▶ [Task objective]
I would like every entry below written out exactly.

———

PBEsol run on IrPdSi2 (P21/m) finished: density of states within about 0.2 eV of the Fermi level = 0.230 states/eV per atom
PBEsol run on CaYLuO₄ (Cmc2₁, No. 36) finished: mean electron effective mass = 0.76 m_e
SevenNet-l3i5 (machine-learned potential) run on ordered Zr₁.₅Ti₁.₅TaSi₄ (Pm, No. 6), neutral vacancy on the titanium sublattice (VTi) (site 2 of 3), 32-atom simulation cell, with respect to the elemental phases finished: formation energy = 3.12 eV
HSE06 run on HfMoO₄(1 0 0) surface (Cmmm, No. 65), 10.0 Å thin film finished: net magnetic moment = 0.33 μB/atom
r²SCAN-L run on Y₂Pd₄ZnSi₃ (P4̄m2, No. 115) finished: density of states within about 0.4 eV of the Fermi level = 0.544 states/eV per atom
r²SCAN+SOC run on BeHgZnS₃ (Imm2, No. 44) finished: volume = 19.5 Å³/atom
HSE06 run on Pt₅In (C2/m, No. 12), neutral vacancy on the indium sublattice (VIn), 36-atom host supercell, In-rich regime (remark: doubtful: it includes the strain energy of another functional's geometry) finished: formation energy = 3.36 eV
r²SCAN run on Li₃TbBi₂(101̄0) surface (P3̄m1, No. 164), 8.0 Å thin film finished: electron affinity = 3.44 eV
PBEsol run on LaYbSeS₂ (Cmc2₁, No. 36) finished: mean electron effective mass = 0.53 m_e
HSE06 run on NaAg₂TlSe₂(112̄0) surface (P3̄m1, No. 164), 6.7 Å thin film finished: calculated smallest direct gap = 1.543 eV
HSE12 run on V₂W (P6₃/mmc, No. 194) finished: calculated band gap = 0.00 eV
HISS run on CdI₂, 2D slab finished: ionization energy = 7.37 eV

———

▶ [Solved exercise]
PBEsol run on IrPdSi2 (P21/m) finished: density of states within about 0.2 eV of the Fermi level = 0.230 states/eV per atom
PBEsol run on CaYLuO₄ (Cmc2₁, No. 36) finished: mean electron effective mass = 0.76 m_e
SevenNet-l3i5 (machine-learned potential) run on ordered Zr₁.₅Ti₁.₅TaSi₄ (Pm, No. 6), neutral vacancy on the titanium sublattice (VTi) (site 2 of 3), 32-atom simulation cell, with respect to the elemental phases finished: formation energy = 3.12 eV
HSE06 run on HfMoO₄(1 0 0) surface (Cmmm, No. 65), 10.0 Å thin film finished: net magnetic moment = 0.33 μB/atom
r²SCAN-L run on Y₂Pd₄ZnSi₃ (P4̄m2, No. 115) finished: density of states within about 0.4 eV of the Fermi level = 0.544 states/eV per atom
r²SCAN+SOC run on BeHgZnS₃ (Imm2, No. 44) finished: volume = 19.5 Å³/atom
HSE06 run on Pt₅In (C2/m, No. 12), neutral vacancy on the indium sublattice (VIn), 36-atom host supercell, In-rich regime (remark: doubtful: it includes the strain energy of another functional's geometry) finished: formation energy = 3.36 eV
r²SCAN run on Li₃TbBi₂(101̄0) surface (P3̄m1, No. 164), 8.0 Å thin film finished: electron affinity = 3.44 eV
PBEsol run on LaYbSeS₂ (Cmc2₁, No. 36) finished: mean electron effective mass = 0.53 m_e
HSE06 run on NaAg₂TlSe₂(112̄0) surface (P3̄m1, No. 164), 6.7 Å thin film finished: calculated smallest direct gap = 1.543 eV
HSE12 run on V₂W (P6₃/mmc, No. 194) finished: calculated band gap = 0.00 eV
HISS run on CdI₂, 2D slab finished: ionization energy = 7.37 eV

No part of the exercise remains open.